THE TASK: The response must consist of the lines below from the one with "InSe(0001) (R3m) on" through the one with "film of Pd(001)", exactly as they appear and with both ends kept.

DATASET RECORDS:
Calculated results with some random noise added

approximate HSE06 predicts that N on O's site next to a vacancy of O in monoclinic HfO2 has a (0/-1) level measured from the valence band maximum of 4.72 eV. approximate HSE06 predicts that a W atom occupying a Hf site beside substitutional La on the Hf sublattice in Hf0.5Zr0.5O2 in hafnia's polar orthorhombic form, with Hf and Zr in alternate (001) planes has a pair binding energy at total charge +2 of 0.76 eV. approximate HSE06 gives the C_Al-F_O pair in α-Al2O3 (remark: C_Al–F_O can rearrange into a lower defect) a binding energy of the +1 complex of 0.94 eV. approximate HSE06 gives a nearest-neighbor pair of a N_i interstitial and an extra, interstitial hydrogen atom in 4H-SiC (remark: N_i can rearrange into a lower defect) a binding energy of the +1 complex of 1.8 eV.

Rough figures, taken from calculations and perturbed at random

When the first-neighbour pair formed by a vacancy on the O sublattice and the V_O defect in Hf0.5Zr0.5O2 in hafnia's polar orthorhombic form, with Hf and Zr in alternate (001) planes is calculated with approximate HSE06, the transition level for 0/-2 relative to the VBM is 4.8 eV.
When N on O's site next to N on O's site in polar orthorhombic HfO2 is calculated with approximate HSE06, the neutral-state association energy is 1.21 eV.
When the first-neighbour pair formed by the O interstitial and an interstitial O atom in 4H-SiC (space group P63mc) is calculated with approximate HSE06, the ε(0/-2) − E_V is 2.51 eV.
We ran approximate HSE06 on the H_i-O_i complex in α-quartz SiO2 and found that its binding energy (positive if they attract) (Fermi level at the conduction band's bottom) is -1.51 eV.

Surrogate-model predictions

| Formula | Space group | Case | Method | Remark | Result |
|---|---|---|---|---|---|
| wurtzite AlN | P63mc | Sc on Al's site next to interstitial Li | surrogate HSE06 | shallow levels aren't counted | E(+1/-1) − E_VBM 5.18 eV |
| polar orthorhombic HfO2 | - | Cd_Hf-Be_i pair | ML-estimated HSE06 | shallow levels aren't counted | location of ε(0/-2) above the valence band edge 4.84 eV |
| rutile SnO2 | - | Ca_Sn-Cl_O pair | ML-estimated HSE06 | shallow levels aren't counted | +1/0 thermodynamic level (from VBM) 0.69 eV |
| 4H-SiC | - | Al in place of one Si atom next to a Ta atom occupying a C site | ML-predicted HSE06 | shallow levels aren't counted | ε(+2/+1) referenced to the valence band edge 0.03 eV |
| 2H-WS2 | - | F at a S site next to a Mn atom at an interstitial site | estimated HSE06 | shallow levels aren't counted | thermodynamic charge transition level (+1/0) from the valence band 1.04 eV |
| hexagonal La2O3 | P-3m1 | interstitial H directly beside Li substituting for La | ML-HSE06 | shallow levels aren't counted | energy of the +1/-1 transition above the valence band top 1.18 eV |
| cubic BN | - | 1NN complex of Co at an interstitial site with S on the N sublattice | ML-estimated HSE06 | shallow levels aren't counted | ε(+1/0) above the valence band maximum 4.07 eV |
| monoclinic ZrO2 | P21/c | S substituting for O next to an extra, interstitial Ni atom | estimated HSE06 | shallow levels aren't counted | +4/+2 level relative to the VBM 1.58 eV |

Machine-learning estimates, not calculations

At the ML-predicted HSE06 level, a complex of Mg on the Ge sublattice and the Ga_Ge substitutional defect at nearest-neighbour separation in diamond-cubic Ge (space group Fd-3m) (remark: shallow levels aren't counted) shows a E_C − ε(0/-1) of 0.74 eV. At the ML-predicted HSE06 level, In on Si's site next to Si on N's site in β-Si3N4 (space group P63/m) (remark: shallow levels aren't counted) shows a E_C − ε(+1/0) of 3.64 eV. According to ML-estimated HSE06, C on Zr's site next to interstitial H in monoclinic ZrO2 (remark: shallow levels aren't counted) has a distance of the +1/-1 level below the conduction band of 1.93 eV. At the ML-predicted HSE06 level, Mg at a site normally held by Hf with Mg occupying one Si site as its nearest neighbour in zircon-type HfSiO4 (remark: shallow levels aren't counted) shows a charge transition level (-1/-2) below the conduction band minimum of 5.8 eV.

Machine-learning estimates, not calculations

- HfO2 (hafnium oxide) (#29), defect pair of La incorporated on the Hf sublattice and the F interstitial: ML-predicted HSE06 association energy (neutral pair from neutral constituents, energy released on pairing) 1.44 eV
- α-alumina (#167), defect pair of Ga incorporated on the Al sublattice and N incorporated on the O sublattice: ML-predicted HSE06 association energy (Ga_Al^0 + N_O^4+ -> (Ga_Al–N_O)^4+, energy released on pairing) 0.16 eV
- beta-silicon nitride (#176), defect pair of Ge incorporated on the Si sublattice and Li incorporated on the Si sublattice: ML-estimated HSE06 association energy (Ge_Si^0 + Li_Si^2- -> (Ge_Si–Li_Si)^2-, energy released on pairing) 0.05 eV
- GaN (gallium nitride), defect pair of Y incorporated on the Ga sublattice and the Cu interstitial: estimated HSE06 association energy (Fermi energy at the valence band edge, energy released on pairing) 0.23 eV
- 4H-silicon carbide (#186), defect pair of Ti incorporated on the Si sublattice and the Ni interstitial: ML-HSE06 association energy (neutral pair from neutral constituents, energy released on pairing) 0.55 eV
- wurtzite ZnO (P63mc), Zr on Zn's site next to interstitial N: ML-HSE06 association energy (Fermi energy at the conduction band edge, energy released on pairing) 1.81 eV
- monoclinic zirconia, defect pair of Cl incorporated on the O sublattice and Se incorporated on the O sublattice: ML-estimated HSE06 association energy (neutral pair from neutral constituents, energy released on pairing) 0.41 eV
- GaP (gallium phosphide), defect pair of C incorporated on the P sublattice and Re incorporated on the Ga sublattice: surrogate HSE06 association energy (Fermi energy at the conduction band edge, energy released on pairing) -0.3 eV
- α-quartz silica, defect pair of Te incorporated on the O sublattice and the K interstitial: ML-predicted HSE06 association energy (Te_O^0 + K_i^1- -> (Te_O–K_i)^1-, energy released on pairing) 1.39 eV
- wurtzite AlN (P63mc), Fe on Al's site next to interstitial Li: ML-predicted HSE06 association energy (Fe_Al^1- + Li_i^1+ -> (Fe_Al–Li_i)^0, energy released on pairing) 1.08 eV
- Si (silicon), defect pair of the F interstitial and interstitial Si: ML-predicted HSE06 association energy (F_i^1- + Si_i^0 -> (F_i–Si_i)^1-, energy released on pairing) 1.66 eV
- monoclinic gallium oxide, defect pair of S incorporated on the O sublattice and the Be interstitial: estimated HSE06 association energy (S_O^0 + Be_i^0 -> (S_O–Be_i)^0, energy released on pairing) 0.09 eV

Estimates for ideal, clean interfaces

Zr(0001) (P63/mmc) on top of OsSb2(010) (Pnnm) / estimated r2SCAN+rVV10 (remark: this method failed a lab check: work of separation) / work of separation 3.2 J/m²
Pm-3m BaMoO3(100) on Fm-3m ScSe(100) / estimated r2SCAN+rVV10 / work of separation 1.8 J/m²
ErAuSn(110) (F-43m) on top of Ca4P2O(001) (I4/mmm) / estimated r2SCAN+rVV10 / work of separation 1.3 J/m²
YB4(001) (P4/mbm) on top of CaTe(100) (Fm-3m) / estimated r2SCAN+rVV10 (remark: this method failed a lab check: work of separation) / work of separation 1.3 J/m²
I4/mcm Nb5Si3(100) on Fm-3m GdSb(100) / estimated r2SCAN+rVV10 / work of separation 2.5 J/m²
CoSn2(101) (I4/mcm) on top of MnPt(101) (P4/mmm) / estimated r2SCAN+rVV10 / work of separation 2.4 J/m²
film of Cu3Au(111) on Ga-ended 211 MAX-structured Ti2GaC(0001) / estimated r2SCAN+rVV10 (remark: this method has passed no lab check, and failed one on pairs that react) / work of separation 2.9 J/m²
Mo5Ge3(110) (I4/mcm) on top of Pd(111) (Fm-3m) / estimated r2SCAN+rVV10 / work of separation 4.4 J/m²
AlGaAs2(112) (P-4m2) [zincblende (110)] on top of MgBr2(0001) (P-3m1) / estimated r2SCAN+rVV10 / work of separation 0.2 J/m²
IrO2(110) (P42/mnm) on top of CuCl(110) (F-43m) / estimated r2SCAN+rVV10 (remark: this method failed a lab check: work of separation) / work of separation 1.2 J/m²
TiGe2(111) (Fddd) on top of In(101) (I4/mmm) / estimated r2SCAN+rVV10 / work of separation 1.1 J/m²
ZrH2(101) (I4/mmm) on top of W2C(010) (Pbcn) / estimated r2SCAN+rVV10 / work of separation 3.4 J/m²
NbN(100) (Fm-3m) on top of Ta2Si(211) (I4/mcm) / estimated r2SCAN+rVV10 / work of separation 2.8 J/m²
InSe(0001) (R3m) on top of MoTe2(0001) (P63/mmc) / estimated r2SCAN+rVV10 / work of separation 0.2 J/m²
Pm-3m NbIr3(100) on P63/mmc Dy(10-10) / estimated r2SCAN+rVV10 / work of separation 4.7 J/m²
Pt2Si(112) (I4/mmm) on top of SrTl(110) (Pm-3m) / estimated r2SCAN+rVV10 / work of separation 2.7 J/m²
film of Pd(001) on TiO2(100) (rutile type) / estimated r2SCAN+rVV10 (remark: this method failed a lab check: a work of adhesion's change between two substrates) / work of separation 0.9 J/m²
MoP(10-11) (P-6m2) on top of LaP(100) (Fm-3m) / estimated r2SCAN+rVV10 (remark: this method failed a lab check: work of separation) / work of separation 2.5 J/m²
Estimated by a model fitted to DFT

| Formula | Symmetry | System | Theory | Remark | Result |
|---|---|---|---|---|---|
| 4H-SiC | P63mc | Ag replacing a Si atom paired with substitutional Ru on the C sublattice | surrogate HSE06 | shallow levels aren't counted | +3/+1 thermodynamic level (from VBM) 0.65 eV |
| α-Al2O3 | - | 1NN complex of a single Hf atom replacing Al with an extra Cr atom between lattice sites | surrogate HSE06 | shallow levels aren't counted | ε(0/-1) − E_V 7.07 eV |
Machine-learning estimates, not calculations

## cassiterite (SnO2), phosphorus atom occupying an oxygen site next to an iron interstitial
surrogate HSE06 results
complex binding energy, P_O(+3) + Fe_i(+2) → P_O–Fe_i(+5): -0.93 eV

## monoclinic HfO2, La occupying one Hf site as a nearest neighbour of an extra N atom between lattice sites
ML-predicted HSE06 results
remark: shallow levels aren't counted
+2/+1 level relative to the VBM: 1.24 eV

## zinc-blende GaAs (F-43m), complex of substitutional niobium on the gallium sublattice and substitutional sulfur on the arsenic sublattice
ML-estimated HSE06 results
pair binding energy (Nb_Ga(0) + S_As(+1) → Nb_Ga–S_As(+1)): 0.39 eV

## tetragonal SrTiO3 (I4/mcm), complex of Si on the Ti sublattice and the Sn_Ti substitutional defect at nearest-neighbour separation
surrogate HSE06 results
binding energy (positive if they attract) (between neutral defects): -0.1 eV

## Cu2O, Fe interstitial carrying total charge +2, cuprite
estimated HSE06 results
migration barrier: 0.56 eV

## tetragonal SnO, one Li atom in an interstitial position in the first coordination shell of a single K atom replacing Sn
estimated HSE06 results
binding energy (positive if they attract) (between neutral defects): 0.98 eV

## Ge (Fd-3m), Si migration by the interstitial mechanism, diamond-cubic, charge 0
surrogate HSE06 results
migration barrier: 0.55 eV

## c-BAs, S-on-As substitution in the first coordination shell of the As-on-B substitution
ML-estimated HSE06 results
remark: shallow levels aren't counted
energy of the +1/-1 transition above the valence band top: 1.6 eV

## BN (F-43m), Co atom at an interstitial site in the 0 charge state, zinc-blende
estimated r2SCAN results
energy barrier for diffusion (excluding formation): 0.98 eV

## hafnon, HfSiO4, Ag on Si's site next to La on Si's site
ML-estimated HSE06 results
remark: shallow levels aren't counted
(-2/-3) level measured from the valence band maximum: 2.68 eV

## wurtzite GaN, extra Fe atom between lattice sites and the F-on-N substitution on neighbouring sites
estimated HSE06 results
complex binding energy, F_N(+2) + Fe_i(0) → F_N–Fe_i(+2): 0.46 eV

## GaP (F-43m), interstitial lutetium diffusion, zinc-blende, charge +3
ML-predicted r2SCAN results
kinetic barrier to long-range diffusion: 1.67 eV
Rough figures, taken from calculations and perturbed at random.

The table lists the approximate r2SCAN meta-GGA ΔE_seg (bulk Si → interface) for Be substituting for Ge or Si at the Si0.75Ge0.25/Si(110) heterointerface (0.6×10¹⁴ cm⁻²) (remark: the alloy is an ordered stand-in) as about -0.33 eV.
If you need the metastable donor level (+/0) below E_c for a B_{Ga}-C_{N} pair in wurtzite gallium(III) nitride, approximate HSE06 hybrid DFT gives about 2.89 eV.
The value we adopt for the approximate r²SCAN+rVV10 work of separation without relaxation of the Hf (0001)/monolayer arsenene contact (remark: the sheet didn't stay whole) is about 3.38 J/m².
For the E_seg (relative to bulk In0.5Al0.5P) of substitutional Mn on the Al, Ga or In site at the In0.5Al0.5P/In0.5Ga0.5P(001) heterointerface (1.55×10¹⁴ cm⁻²), approximate r2SCAN meta-GGA yields -0.05 eV.
Approximate r²SCAN with hybrid band edges predicts the electron barrier height for 4H-SiC covered by a-Hf0.5Ti0.5O1.71N0.19 (remark: a learned potential made the glass; this method failed a lab check: barrier for electrons) to be -0.41 eV.
For In0.25Ga0.75N on GaN(0001) with Cu incorporated interstitially at the interface (0.95×10¹⁴ cm⁻²), we find the approximate r2SCAN meta-GGA E_seg (relative to bulk GaN) to be -0.35 eV.
The table lists the approximate HSE06 hybrid DFT E_seg (relative to bulk In0.25Ga0.75N) for O in place of N at the interface of In0.25Ga0.75N on GaN(0001) (2.85×10¹⁴ per cm²) as 0.10 eV.
In the approximate r2SCAN meta-GGA description of the In0.25Ga0.75As/GaAs(001) heterostructure with an interfacial As atom replaced by Se (0.78×10¹⁴ cm⁻²), the E_seg (relative to bulk In0.25Ga0.75As) is 0.1 eV.

This document contains no calculations or measurements, only machine-learned estimates of what each named method would give. Some random noise has been added.

The ML-estimated r2SCAN data give the relaxed work of adhesion for the Sn(100)/Hf-ended aluminium diboride-type HfB2(0001) boundary decorated with a sheet density of 8.8e14 S atoms per cm² (remark: not checked against measurements) as 0.1 J/m2.
For Cu(111)/SrF2(110) (fluorite structure) with 1.2e15 Cl atoms per square centimetre between film and substrate (remark: not checked against measurements), the relaxed interfacial work of separation expected from ML-estimated r2SCAN is about 0.3 J/m².
With exchange and correlation described by ML-estimated r2SCAN, the relaxed separation work (lower of the values for leaving the impurity on the film or on the substrate) for an interface holding 13.6 atoms/nm² of P between Zr(0001) and Ti-ended aluminium diboride-type TiB2(0001) (remark: not checked against measurements) is 3.7 J/m2.
For the Co(0001)-on-rock salt-type BaO(001) interface carrying Zr at 3.9 atoms per nm² (remark: not checked against measurements), the ML-estimated r2SCAN relaxed work of separation (impurity left on the energetically preferred surface) is about 1.4 J/m².
When the NiAl(110)/β-YF3-type YF3(010) boundary decorated with 8.4 atoms/nm² of F (remark: not checked against measurements) is treated with ML-estimated r2SCAN, the work of separation after relaxation is about 0.5 J/m².
As for a film of Rh(111) on Li3PO4(110) (lithiophosphate structure) with 2.6 atoms of Cl per square nanometre at the interface (remark: not checked against measurements), the impurity-modified work of separation with ML-estimated r2SCAN comes out at 0.01 J/m².
Entry for an interface holding O at a coverage of 1.88 ML between Ca(001) and aluminium diboride-type ScB2(10-11) (remark: this method has passed no lab check, and failed one on pairs that react): ML-estimated r2SCAN+rVV10 relaxed work of adhesion = about 0.9 J/m².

OUTPUT BELOW:
InSe(0001) (R3m) on top of MoTe2(0001) (P63/mmc) / estimated r2SCAN+rVV10 / work of separation 0.2 J/m²
Pm-3m NbIr3(100) on P63/mmc Dy(10-10) / estimated r2SCAN+rVV10 / work of separation 4.7 J/m²
Pt2Si(112) (I4/mmm) on top of SrTl(110) (Pm-3m) / estimated r2SCAN+rVV10 / work of separation 2.7 J/m²
film of Pd(001) on TiO2(100) (rutile type) / estimated r2SCAN+rVV10 (remark: this method failed a lab check: a work of adhesion's change between two substrates) / work of separation 0.9 J/m²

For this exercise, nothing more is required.